[About this task] Please reproduce the entries below exactly, starting at the first line and ending with the line that holds "Calculations on gaseous".

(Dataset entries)
★ ★ ★ ★

Simulation summary

With ωB97M-V//ωB97X-D3(BJ), we obtain for gaseous AsH2(NH2) (name: aminoarsine) a N 2p character of the vertically ionized orbital of 66 %, an As 4p character of the vertically ionized orbital of 18 %, a H 1s character of the vertically ionized orbital of 10 % and a r_rms of the orbital vacated on vertical ionisation of 1.6 Å.

With ωB97M-V//ωB97X-D3(BJ), we obtain for Cl atom loss from gaseous IrCl(CO)3 to form Ir(CO)3 (remark: not checked against measurements) a 0 K bond dissociation energy of 4.04 eV.

Calculations on gaseous SiH(OH)2 (name: hydridodihydroxosilicon) with PBE0-D3(BJ)//ωB97X-D3(BJ) (remark: not checked against measurements) yield a vertical ionization energy of 8.22 eV, an adiabatic ionization potential of 6.94 eV, an EA_v of 0.34 eV, an adiabatic electron affinity of 1.00 eV and a vertical detachment energy of the anion of 1.73 eV.

Calculations on the reaction H* + H* → H2(g) (recombinative desorption; both atoms leave one Ge atom) with both atoms from the first of two neighbouring top atoms that aren't dimerised (GeH-H and GeH-H) on hydrogen-terminated Ge(001)-2×1 surface, in-plane strain −3.0% (positive = tensile) (2.41 nm² cell) with ωB97M-V//r²SCAN+rVV10 with a CCSD(T) cluster correction (remark: r2SCAN+rVV10 missed its lab check on barriers) yield a forward activation energy of 1.83 eV and a backward barrier from the adsorbed products of 0.58 eV.

With DFT-PBEsol, we obtain for hexagonal tantalum nitride (P-6m2, no. 187) (WC-type structure, under a constant hydrostatic pressure of 4 GPa, in tension along [2-1-10], other stresses relaxed, stress and strain counted from the hydrostatic state) (remark: not checked against measurements) an ideal tensile strength σ_ideal at the first Cauchy stress maximum of 66.6 GPa and an engineering strain at the peak of the tensile stress–strain curve of 22.5 %.

Calculations on the gas-phase dissociative electron attachment e⁻ + SiH3(dmp) → SiH3 + dmp⁻ (dmp: 3-dimethylaminopropyl) with r²SCAN-D4//ωB97X-D3(BJ) (remark: not checked against measurements) yield a minimum energy thermochemically required for the reaction at 0 K of 3.44 eV.

Calculations on a polar o-phase (Pca21) ZrO2 (101) film with 8 layers of metal ions and vacuum on both sides (polar axis c, with 1 × (F⁻ added on the positive face and O replaced by F on the negative face) per 37 Å² cell) with r²SCAN+rVV10 (remark: not checked against measurements) yield an average M–F_2c bond length on the positive polar face of 2.25 Å, a mean net Bader charge of F coordinated to 2 metal atoms at the positive polar face of -0.78 e, an average M–O_2c bond length on the positive polar face of 2.03 Å, a mean net Bader charge of O coordinated to 2 metal atoms at the positive polar face of -1.27 e, an average M–O_3c bond length on the positive polar face of 2.17 Å and a mean net Bader charge of O coordinated to 3 metal atoms at the positive polar face of -1.32 e.

With scalar-relativistic Hartree-Fock, we obtain for an isolated pair of neutral Se and Sn atoms (lowest electronic state found, relative to the separate atoms) (remark: not checked against measurements) an interatomic potential energy U(r) at r = 1.3 Å of 53.52 eV, an interatomic potential energy U(r) at r = 1.4 Å of 35.04 eV, an interatomic potential energy U(r) at r = 1.5 Å of 22.43 eV, an interatomic potential energy U(r) at r = 1.6 Å of 13.75 eV, an interatomic potential energy U(r) at r = 1.8 Å of 3.721 eV and an interatomic potential energy U(r) at r = 2 Å of -0.642 eV.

★ ★ ★ ★

[Expected answer]
Simulation summary

With ωB97M-V//ωB97X-D3(BJ), we obtain for gaseous AsH2(NH2) (name: aminoarsine) a N 2p character of the vertically ionized orbital of 66 %, an As 4p character of the vertically ionized orbital of 18 %, a H 1s character of the vertically ionized orbital of 10 % and a r_rms of the orbital vacated on vertical ionisation of 1.6 Å.

With ωB97M-V//ωB97X-D3(BJ), we obtain for Cl atom loss from gaseous IrCl(CO)3 to form Ir(CO)3 (remark: not checked against measurements) a 0 K bond dissociation energy of 4.04 eV.

Calculations on gaseous SiH(OH)2 (name: hydridodihydroxosilicon) with PBE0-D3(BJ)//ωB97X-D3(BJ) (remark: not checked against measurements) yield a vertical ionization energy of 8.22 eV, an adiabatic ionization potential of 6.94 eV, an EA_v of 0.34 eV, an adiabatic electron affinity of 1.00 eV and a vertical detachment energy of the anion of 1.73 eV.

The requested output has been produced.